**What the task asks**
Below is some data. Retype exactly the lines starting at the one with "O 4.787 10.474 9.478" and ending at the one with "O 2.84 1.694 11.877".

(Collected data)
=== Begin Enclosure ===

O 0.532 3.764 12.914
O 8.951 5.322 12.932
O -5.006 10.155 12.981
O 4.296 6.777 13.07
O -0.313 8.519 13.088
O 5.206 2.073 13.175
O 7.483 3.337 13.683
O 1.961 9.686 13.717
O 3.722 0.057 13.774
O -0.823 1.707 13.76
O 2.781 4.783 13.794
O -1.839 6.58 13.834
O 6.451 8.116 13.764
Si 10.778 0.815 14.243
Si 1.411 4.055 14.239
Si -3.971 10.294 14.183
Si 6.311 2.445 14.322
Si -3.026 5.563 14.275
Si 5.249 7.184 14.319
Si 0.71 8.849 14.31
F -3.441 8.895 14.672
O -2.142 4.292 14.784
O 5.004 10.669 14.899
O 7.086 1.187 14.963
H 1.089 2.016 15.048
O 1.812 2.657 14.993
O 6.054 5.97 15.013
O 1.408 7.566 15.002
H 10.32 3.458 15.093
H 0.97 6.697 15.146
H 4.569 9.828 15.135
H 6.745 0.274 15.152
H -0.409 4.848 15.201
O 0.554 5.042 15.215
H 8.946 1.559 15.283
O 9.907 1.739 15.275
H 5.699 5.09 15.264
H 7.955 6.154 15.314
H 3.364 7.857 15.314
O 4.319 8.051 15.348
O -0.007 9.859 15.36
F -4.668 10.945 15.442
O 5.59 3.378 15.451
O 8.917 6.123 15.459
H 4.076 0.95 15.603
H 4.982 2.865 16.025
H -0.763 9.668 15.974
H 3.089 1.883 16.244
O 3.941 1.444 16.428
H -2.747 9.192 16.958
O -1.987 9.772 17.081
H -2.339 10.668 17.207

A slab (2 F, 30 H, 84 O and 35 Si atoms), relaxed in r2SCAN+rVV10 with the first 56 atoms held:
151
Lattice="12.8783 0 0 -6.4392 11.153 0 0 0 25" pbc="T T F"
O 4.898 0.035 6
H 0.004 0.703 6.009
O 0.299 1.628 6
H 8.283 2.296 6.009
O 8.578 3.221 6
H 3.683 3.89 6.009
O 3.978 4.815 6
H -0.916 5.483 6.009
O -0.621 6.408 6
H 7.363 7.076 6.009
O 7.658 8.001 6
H 2.764 8.669 6.009
O 3.058 9.595 6
H -1.836 10.263 6.009
H 6.634 0.006 6.192
H 2.035 1.599 6.192
H 10.314 3.192 6.192
H 5.714 4.786 6.192
H 1.115 6.379 6.192
H -3.484 7.972 6.192
H 4.794 9.565 6.192
O 7.541 0.274 6.441
O 2.942 1.867 6.441
O -1.658 3.46 6.441
O 6.621 5.053 6.441
O 2.022 6.647 6.441
O -2.578 8.24 6.441
O 5.701 9.833 6.441
Si 4.106 0.968 7.098
Si -0.493 2.562 7.098
Si 7.786 4.155 7.098
Si 3.187 5.748 7.098
Si -1.413 7.341 7.098
Si 6.866 8.935 7.098
Si 2.267 10.528 7.098
O 9.677 0.513 7.697
O 5.077 2.107 7.697
O 0.478 3.7 7.697
O 8.757 5.293 7.697
O 4.157 6.887 7.697
O -0.442 8.48 7.697
O -5.042 10.073 7.697
O -0.869 1.538 8.291
O 7.41 3.131 8.291
O 2.81 4.724 8.291
O -1.789 6.317 8.291
O 6.49 7.911 8.291
O 1.891 9.504 8.291
O -2.709 11.097 8.291
Si 10.744 0.739 8.89
Si 6.144 2.333 8.89
Si 1.545 3.926 8.89
Si -3.054 5.519 8.89
Si 5.225 7.113 8.89
Si 0.625 8.706 8.89
Si -3.974 10.299 8.89
O -3.454 8.878 9.439
O 6.626 0.912 9.472
O 2.042 2.52 9.514
O 10.323 4.1 9.464
O 5.663 5.683 9.492
O 1.102 7.302 9.534
O 4.793 10.483 9.497
O 10.003 1.564 10.059
O 5.464 3.155 10.101
O 0.827 4.758 10.069
O 9.142 6.371 10.091
O 4.565 7.952 10.105
O -0.075 9.552 10.082
O -4.629 11.132 10.115
Si 9.958 3.059 10.643
Si 1.762 1.478 10.722
Si 5.375 4.648 10.702
Si 0.787 6.234 10.71
Si -3.745 7.881 10.673
Si 4.505 9.448 10.704
Si -0.101 11.045 10.691
O 8.484 3.348 11.224
O 0.279 1.695 11.339
O 7.696 8.213 11.316
O 3.037 9.642 11.348
O 4.903 0.152 11.384
O 3.902 4.797 11.35
O -0.68 6.443 11.355
O 7.481 0.12 11.81
O -1.842 3.217 11.828
O 6.491 4.917 11.846
O -2.622 8.115 11.809
O 2.867 1.688 11.89
O 1.887 6.376 11.889
O 5.623 9.695 11.85
Si -0.503 2.583 12.44
Si 7.847 4.25 12.404
Si 4.215 1.058 12.537
Si 3.167 5.631 12.526
Si -1.348 7.399 12.477
Si 6.882 8.932 12.507
Si 2.342 10.587 12.464
O 9.848 0.538 12.949
O 0.449 3.789 12.921
O 8.919 5.348 12.903
O -0.242 8.459 12.975
O 5.227 2.222 13.057
O 4.19 6.692 13.13
O -5.074 9.937 13.395
O 6.42 7.825 13.561
O 7.527 3.346 13.699
O 3.884 0.142 13.836
O -0.839 1.716 13.768
O 2.724 4.702 13.786
O -1.825 6.586 13.793
O 1.91 9.747 13.776
Si 1.326 4.056 14.247
Si -3.052 5.619 14.223
Si 10.768 0.822 14.259
Si 6.298 2.469 14.262
Si 5.205 7.101 14.318
Si 0.661 8.844 14.265
H 3.881 0.622 14.688
O -2.273 4.346 14.849
O 7.008 1.146 14.864
Si -4.637 9.782 14.944
H 1.028 1.954 14.969
O 1.679 2.667 15.031
O 1.395 7.616 15.015
O 5.001 10.702 14.95
H 6.575 0.284 15.051
H 10.2 3.479 15.073
O 5.975 5.945 15.134
H 4.621 9.82 15.145
O 0.519 5.087 15.221
H 0.966 6.747 15.178
H 3.381 7.955 15.249
O -3.211 9.067 15.232
H -1.245 9.617 15.161
H 8.922 1.556 15.265
O 9.876 1.763 15.266
H -0.443 4.909 15.251
H 5.67 5.028 15.323
H 7.957 6.29 15.322
O 8.926 6.417 15.324
O 4.344 8.109 15.282
O -0.283 9.753 15.252
O 5.617 3.377 15.435
H -3.35 8.117 15.444
F 1.76 0.066 15.608
F 7.186 8.969 15.802
H 2.978 2.033 15.933
H 4.969 2.879 15.98
O 3.835 1.652 16.241
H 3.631 1.11 17.009

A slab (2 F, 30 H, 84 O and 35 Si atoms), relaxed in r2SCAN+rVV10 with the first 56 atoms held:
151
Lattice="12.8783 0 0 -6.4392 11.153 0 0 0 25" pbc="T T F"
O 4.898 0.035 6
H 0.004 0.703 6.009
O 0.299 1.628 6
H 8.283 2.296 6.009
O 8.578 3.221 6
H 3.683 3.89 6.009
O 3.978 4.815 6
H -0.916 5.483 6.009
O -0.621 6.408 6
H 7.363 7.076 6.009
O 7.658 8.001 6
H 2.764 8.669 6.009
O 3.058 9.595 6
H -1.836 10.263 6.009
H 6.634 0.006 6.192
H 2.035 1.599 6.192
H 10.314 3.192 6.192
H 5.714 4.786 6.192
H 1.115 6.379 6.192
H -3.484 7.972 6.192
H 4.794 9.565 6.192
O 7.541 0.274 6.441
O 2.942 1.867 6.441
O -1.658 3.46 6.441
O 6.621 5.053 6.441
O 2.022 6.647 6.441
O -2.578 8.24 6.441
O 5.701 9.833 6.441
Si 4.106 0.968 7.098
Si -0.493 2.562 7.098
Si 7.786 4.155 7.098
Si 3.187 5.748 7.098
Si -1.413 7.341 7.098
Si 6.866 8.935 7.098
Si 2.267 10.528 7.098
O 9.677 0.513 7.697
O 5.077 2.107 7.697
O 0.478 3.7 7.697
O 8.757 5.293 7.697
O 4.157 6.887 7.697
O -0.442 8.48 7.697
O -5.042 10.073 7.697
O -0.869 1.538 8.291
O 7.41 3.131 8.291
O 2.81 4.724 8.291
O -1.789 6.317 8.291
O 6.49 7.911 8.291
O 1.891 9.504 8.291
O -2.709 11.097 8.291
Si 10.744 0.739 8.89
Si 6.144 2.333 8.89
Si 1.545 3.926 8.89
Si -3.054 5.519 8.89
Si 5.225 7.113 8.89
Si 0.625 8.706 8.89
Si -3.974 10.299 8.89
O 6.641 0.911 9.46
O 2.036 2.516 9.502
O 10.315 4.097 9.465
O 5.688 5.692 9.499
O 1.114 7.303 9.52
O -3.494 8.881 9.483
O 4.787 10.474 9.478
O 10.02 1.564 10.069
O 5.472 3.156 10.105
O 0.852 4.77 10.081
O 9.15 6.363 10.102
O 4.528 7.942 10.087
O -0.072 9.549 10.084
O -4.647 11.138 10.099
Si 1.735 1.479 10.705
Si 9.967 3.061 10.655
Si 5.405 4.652 10.706
Si 0.826 6.251 10.718
Si -3.765 7.862 10.708
Si 4.471 9.439 10.677
Si -0.1 11.048 10.677
O 4.884 0.167 11.322
O 0.256 1.697 11.32
O 8.499 3.331 11.256
O 3.005 9.662 11.311
O 3.935 4.817 11.355
O -0.629 6.481 11.381
O 7.67 8.121 11.39
O 7.451 0.121 11.827
O -1.823 3.243 11.829
O -2.622 8.107 11.829
O 5.583 9.664 11.825
O 2.84 1.694 11.877
O 6.515 4.899 11.859
O 1.953 6.428 11.87
Si -0.491 2.593 12.441
Si 4.175 1.024 12.493
Si 7.841 4.2 12.452
Si 3.237 5.696 12.521
Si -1.338 7.4 12.51
Si 6.881 9.001 12.498
Si 2.328 10.59 12.453
O 9.831 0.545 12.937
O 0.501 3.777 12.901
O 8.903 5.288 12.994
O -5.028 10.188 13.042
O 5.181 2.106 13.123
O 4.316 6.749 13.075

=== End Enclosure ===

**Solution to the exercise**
O 4.787 10.474 9.478
O 10.02 1.564 10.069
O 5.472 3.156 10.105
O 0.852 4.77 10.081
O 9.15 6.363 10.102
O 4.528 7.942 10.087
O -0.072 9.549 10.084
O -4.647 11.138 10.099
Si 1.735 1.479 10.705
Si 9.967 3.061 10.655
Si 5.405 4.652 10.706
Si 0.826 6.251 10.718
Si -3.765 7.862 10.708
Si 4.471 9.439 10.677
Si -0.1 11.048 10.677
O 4.884 0.167 11.322
O 0.256 1.697 11.32
O 8.499 3.331 11.256
O 3.005 9.662 11.311
O 3.935 4.817 11.355
O -0.629 6.481 11.381
O 7.67 8.121 11.39
O 7.451 0.121 11.827
O -1.823 3.243 11.829
O -2.622 8.107 11.829
O 5.583 9.664 11.825
O 2.84 1.694 11.877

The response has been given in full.